Return the records in full, with every character preserved.

#### INPUT MATERIAL ####

DFT results

Within DFT (r2SCAN), Ca2Pd2Sn3Ge (calcium palladium tin germanide) (space group Cm) is found to have a mean distance from Sn to its 12 nearest neighbours of 3.190 Å and a mean distance from Ge to its 12 nearest neighbours of 3.135 Å.

the Cd-Ir-Al-Sn compound Cd2Ir2Al3Sn (space group Cm) was studied in DFT (r2SCAN), where its mean distance from Sn to its 12 nearest neighbours equals 3.058 Å and its mean distance from Al to its 12 nearest neighbours equals 2.944 Å.

Nb8SnAu3C4 (niobium tin gold carbide) (space group Imm2) was studied in DFT (r2SCAN), where its mean distance from Sn to its 12 nearest neighbours equals 3.081 Å.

Computed values

formula; symmetry; method; DOS within ~0.4 eV of EF [states/eV per atom]
AgBa2Sb4Zn3; C222; DFT (PBEsol); 0.255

Simulation summary

| Formula | Symmetry | Case | Method | Remark | Result |
|---|---|---|---|---|---|
| low-density a-InGaZnO4 model with ρ = 5.24 g·cm⁻³ | - | In atom (bonded to 5 O and 1 H; to 6 O without the defect; 1.99 Å from the defect) at an O vacancy holding one H (charge -1; as H on metal; the missing O was bonded to 2 In and 2 Zn; nearest metals Zn at 2.1 Å, In at 2.2 Å, In at 2.3 Å, Zn at 2.3 Å and Ga at 3.4 Å) | DFT-r2SCAN | not checked against measurements; a learned potential made the glass; it may ionize in a larger cell; metals trap two of the electrons, and in HSE06 such forms are almost never as stable as charge +1; without the cell's charged background, about 0.2 eV higher per unit of positive charge; with the core hole its sign may differ | initial-state contribution to the In 1s binding energy shift from the average over In atoms in the defect-free film 0.33 eV; initial-state In 1s core-level binding energy shift relative to the same atom in the defect-free structure 0.21 eV |
| gaseous SnH2Cl | - | name: chlorodihydridotin | ωB97M-V without VV10//ωB97X-D3(BJ) | - | dipole moment 2.45 D |
| interstitial oxygen in amorphous indium zinc oxide (In:Zn = 1:2) | - | at a site where it rests at charge 0 as a peroxide ion, with O bonded to Zn at 2.04 Å, Zn at 2.05 Å, Zn at 2.11 Å, and O bonded to Zn at 2.01 Å, Zn at 2.02 Å, Fermi level at the conduction band minimum, against ½O2 | DFT-r2SCAN | a learned potential made the glass; not checked against measurements, and a related check on crystals missed; one site in one model | formation energy of the defect in the 0 charge state 0.29 eV |
| TiN(111), with a full layer of O in the places of the next N | - | band of the symmetric Ti-O stretch of O bonded to three Ti (mixed with the motion of the slab's own bonds; the 2nd highest in wavenumber of 3 such; 11 modes per cell), in-plane cell area of 0.9 nm² | rev-vdW-DF2 | not checked against measurements; an idealized termination | infrared intensity per cell for polarization perpendicular to the surface 0.0 km/mol |
| reaction Ru(acac)2(CO)2(g) + 6 HCOOH(g) → Ru(s) + 18 CO(g) + 13 H2(g) | - | acac: acetylacetonate | optB88-vdW//rev-vdW-DF2 | this method missed its lab check, putting depositions too far uphill | electronic energy of reaction 22.15 eV; reaction Gibbs energy at 200 °C with all gaseous species at partial pressures of 1 bar 2.41 eV; reaction Gibbs energy at 300 °C with all gaseous species at partial pressures of 1 bar -0.95 eV; reaction Gibbs energy at 400 °C with all gaseous species at partial pressures of 1 bar -4.31 eV |
| gas-phase formation of Si2H6 and HCl from SiH3Cl and SiH4 by silylation | - | - | ωB97M-V//ωB97X-D3(BJ) | - | κ_Eck at 100 °C for the highest-lying TS 2; κ_Eck at 200 °C for the highest-lying TS 1.5; κ_Eck at 300 °C for the highest-lying TS 1.3; κ_Eck at 400 °C for the highest-lying TS 1.2 |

####

▸ **RESPONSE TO THE EXERCISE**:
DFT results

Within DFT (r2SCAN), Ca2Pd2Sn3Ge (calcium palladium tin germanide) (space group Cm) is found to have a mean distance from Sn to its 12 nearest neighbours of 3.190 Å and a mean distance from Ge to its 12 nearest neighbours of 3.135 Å.

the Cd-Ir-Al-Sn compound Cd2Ir2Al3Sn (space group Cm) was studied in DFT (r2SCAN), where its mean distance from Sn to its 12 nearest neighbours equals 3.058 Å and its mean distance from Al to its 12 nearest neighbours equals 2.944 Å.

Nb8SnAu3C4 (niobium tin gold carbide) (space group Imm2) was studied in DFT (r2SCAN), where its mean distance from Sn to its 12 nearest neighbours equals 3.081 Å.

Computed values

formula; symmetry; method; DOS within ~0.4 eV of EF [states/eV per atom]
AgBa2Sb4Zn3; C222; DFT (PBEsol); 0.255

Simulation summary

| Formula | Symmetry | Case | Method | Remark | Result |
|---|---|---|---|---|---|
| low-density a-InGaZnO4 model with ρ = 5.24 g·cm⁻³ | - | In atom (bonded to 5 O and 1 H; to 6 O without the defect; 1.99 Å from the defect) at an O vacancy holding one H (charge -1; as H on metal; the missing O was bonded to 2 In and 2 Zn; nearest metals Zn at 2.1 Å, In at 2.2 Å, In at 2.3 Å, Zn at 2.3 Å and Ga at 3.4 Å) | DFT-r2SCAN | not checked against measurements; a learned potential made the glass; it may ionize in a larger cell; metals trap two of the electrons, and in HSE06 such forms are almost never as stable as charge +1; without the cell's charged background, about 0.2 eV higher per unit of positive charge; with the core hole its sign may differ | initial-state contribution to the In 1s binding energy shift from the average over In atoms in the defect-free film 0.33 eV; initial-state In 1s core-level binding energy shift relative to the same atom in the defect-free structure 0.21 eV |
| gaseous SnH2Cl | - | name: chlorodihydridotin | ωB97M-V without VV10//ωB97X-D3(BJ) | - | dipole moment 2.45 D |
| interstitial oxygen in amorphous indium zinc oxide (In:Zn = 1:2) | - | at a site where it rests at charge 0 as a peroxide ion, with O bonded to Zn at 2.04 Å, Zn at 2.05 Å, Zn at 2.11 Å, and O bonded to Zn at 2.01 Å, Zn at 2.02 Å, Fermi level at the conduction band minimum, against ½O2 | DFT-r2SCAN | a learned potential made the glass; not checked against measurements, and a related check on crystals missed; one site in one model | formation energy of the defect in the 0 charge state 0.29 eV |
| TiN(111), with a full layer of O in the places of the next N | - | band of the symmetric Ti-O stretch of O bonded to three Ti (mixed with the motion of the slab's own bonds; the 2nd highest in wavenumber of 3 such; 11 modes per cell), in-plane cell area of 0.9 nm² | rev-vdW-DF2 | not checked against measurements; an idealized termination | infrared intensity per cell for polarization perpendicular to the surface 0.0 km/mol |
| reaction Ru(acac)2(CO)2(g) + 6 HCOOH(g) → Ru(s) + 18 CO(g) + 13 H2(g) | - | acac: acetylacetonate | optB88-vdW//rev-vdW-DF2 | this method missed its lab check, putting depositions too far uphill | electronic energy of reaction 22.15 eV; reaction Gibbs energy at 200 °C with all gaseous species at partial pressures of 1 bar 2.41 eV; reaction Gibbs energy at 300 °C with all gaseous species at partial pressures of 1 bar -0.95 eV; reaction Gibbs energy at 400 °C with all gaseous species at partial pressures of 1 bar -4.31 eV |
| gas-phase formation of Si2H6 and HCl from SiH3Cl and SiH4 by silylation | - | - | ωB97M-V//ωB97X-D3(BJ) | - | κ_Eck at 100 °C for the highest-lying TS 2; κ_Eck at 200 °C for the highest-lying TS 1.5; κ_Eck at 300 °C for the highest-lying TS 1.3; κ_Eck at 400 °C for the highest-lying TS 1.2 |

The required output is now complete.